- YOUR INSTRUCTIONS
The answer should consist of each line from the data below that includes "mass".
[EXCERPTED DATA — start]
{"compound": "Ca2Bi10O17", "space_group": "P1", "method": "ML-r2SCAN+rVV10", "second-order elastic constant C11 [GPa]": 77}
{"compound": "LaNiSi2", "space_group": "Cmcm", "method": "ML-r2SCAN", "product of resistivity and electron mean free path along the most favourable axis [×10⁻¹⁶ Ω m²]": 12.4}
{"compound": "Zr(GeO3)2", "space_group": "P21/c", "method": "ML-r2SCAN", "total intensity of the IR-active modes [km/mol]": 8872}
{"compound": "LiYbCu2P2", "space_group": "P-3m1", "method": "ML-r2SCAN", "Debye-averaged speed of sound [km/s]": 3.20}
{"compound": "La4Ga11CoGe2Au6", "space_group": "Amm2", "method": "ML-r2SCAN", "opaque-surface solar absorptance α_sol [%]": 40.0}
{"compound": "CaBi6O4(VO4)4", "space_group": "P-1", "method": "ML-r2SCAN", "universal anisotropy": 0.82}
{"compound": "Ta3AlSi5", "space_group": "C2", "method": "ML-r2SCAN", "reflectance at the dip [%]": 44.3}
{"compound": "ordered Sn1.5Si0.5Sb", "space_group": "I4/mmm", "method": "ML-r2SCAN", "minimum plasma energy ħω_p [eV]": 6.86}
{"compound": "ZrCuGa", "space_group": "Imm2", "method": "ML-r2SCAN", "real part of the dielectric constant at a wavelength of 633 nm": 0.8}
{"compound": "I4/mmm Ba2ZnN2(110) on Fd-3m Si(111)", "method": "ML-r2SCAN+rVV10 with HSE06 band edges", "CBO (Ba2ZnN2 relative to Si) [eV]": -0.45}
{"compound": "ZrGa2Mg", "space_group": "P4/mmm", "method": "ML-r2SCAN", "ρλ [×10⁻¹⁶ Ω m²]": 14.2}
{"compound": "CaMg3F8", "space_group": "Cm", "method": "ML-r2SCAN", "Fröhlich coupling constant α for electrons": 4.5}
{"compound": "C8H14NiN4O6", "space_group": "P21", "method": "ML-r2SCAN+rVV10", "m_h* (DOS) [mₑ]": 9.6}
{"compound": "Nb2SnS10", "space_group": "P21212", "method": "ML-r2SCAN+rVV10 shifted to the HSE06 gap", "direct absorption onset at α = 10 μm⁻¹ [eV]": 2.38}
{"compound": "Cs2VBr4Cl2", "space_group": "Fmmm", "method": "ML-r2SCAN+U+rVV10 shifted to the HSE06 gap", "direct absorption onset at α = 10 μm⁻¹ [eV]": 2.38}
{"compound": "C15H12N4O2", "space_group": "P-1", "method": "ML-r2SCAN+rVV10", "electron DOS effective mass [mₑ]": 7.4}
{"compound": "SrIn2As2O7", "space_group": "P21", "method": "ML-r2SCAN", "F_vib including zero-point energy at 298 K [meV/atom]": 20}
{"compound": "Ba2PdIn7", "space_group": "P-4m2", "method": "ML-r2SCAN+rVV10", "E_coh [eV per atom]": 3.24}
{"compound": "RbCaGaSbAs", "space_group": "Cmc21", "system": "(010) surface", "method": "ML-r2SCAN+rVV10", "energy of filled surface states above the top of the valence band [eV]": 0.124}
{"compound": "HgIn4P4S", "space_group": "R3m", "method": "ML-r2SCAN+rVV10", "heat capacity per unit mass at constant volume and 298 K [J g⁻¹ K⁻¹]": 0.276}
{"compound": "K3MnF7", "space_group": "P4/mbm", "method": "ML-HSE06", "site magnetic moment (max.) [μ_B]": 2.50}
{"compound": "Ta3V3Ge2", "space_group": "Pm-3n", "method": "ML-r2SCAN", "largest frequency gap in the phonon band structure [1/cm]": 5}
{"compound": "MgCrCoSe2S2", "space_group": "C2/m", "method": "ML-r2SCAN", "characteristic Debye temperature Θ [K]": 350}
{"compound": "Sr2CoF6", "space_group": "Cmce", "method": "ML-r2SCAN", "F_vib including zero-point energy at 100 K [meV/atom]": 40.7}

ML estimates (not calculations)

When BiTiNbO6 in P-1 is calculated with ML-r2SCAN shifted to the HSE06 gap, the estimated absorption onset energy minus bandgap is 0.290 eV.
We ran ML-r2SCAN shifted to the HSE06 gap on W₆CaO₁₂ in R3̄ and found that its estimated absorption onset energy minus bandgap is 0.033 eV.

ML-HSE06 hybrid DFT gives a Te_Ba center in Ba2ZnTeS5 (space group Cmc2_1) (remark: further charges may be stable) a (0/−) acceptor level above the valence band of 1.12 eV.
A fitted model's guesses (not first-principles results)

formula	functional	remark	W_sep [J/m²]
cubic NiSi₂(111)/tetragonal MoSi₂(101)	ML-r2SCAN+rVV10	this method failed a lab check	2.49
cubic HoAs(100)/cubic YAg(110)	ML-r2SCAN+rVV10	this method failed a lab check	1.60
[EXCERPTED DATA — finish]
- EXPECTED OUTPUT
{"compound": "C15H12N4O2", "space_group": "P-1", "method": "ML-r2SCAN+rVV10", "electron DOS effective mass [mₑ]": 7.4}
{"compound": "HgIn4P4S", "space_group": "R3m", "method": "ML-r2SCAN+rVV10", "heat capacity per unit mass at constant volume and 298 K [J g⁻¹ K⁻¹]": 0.276}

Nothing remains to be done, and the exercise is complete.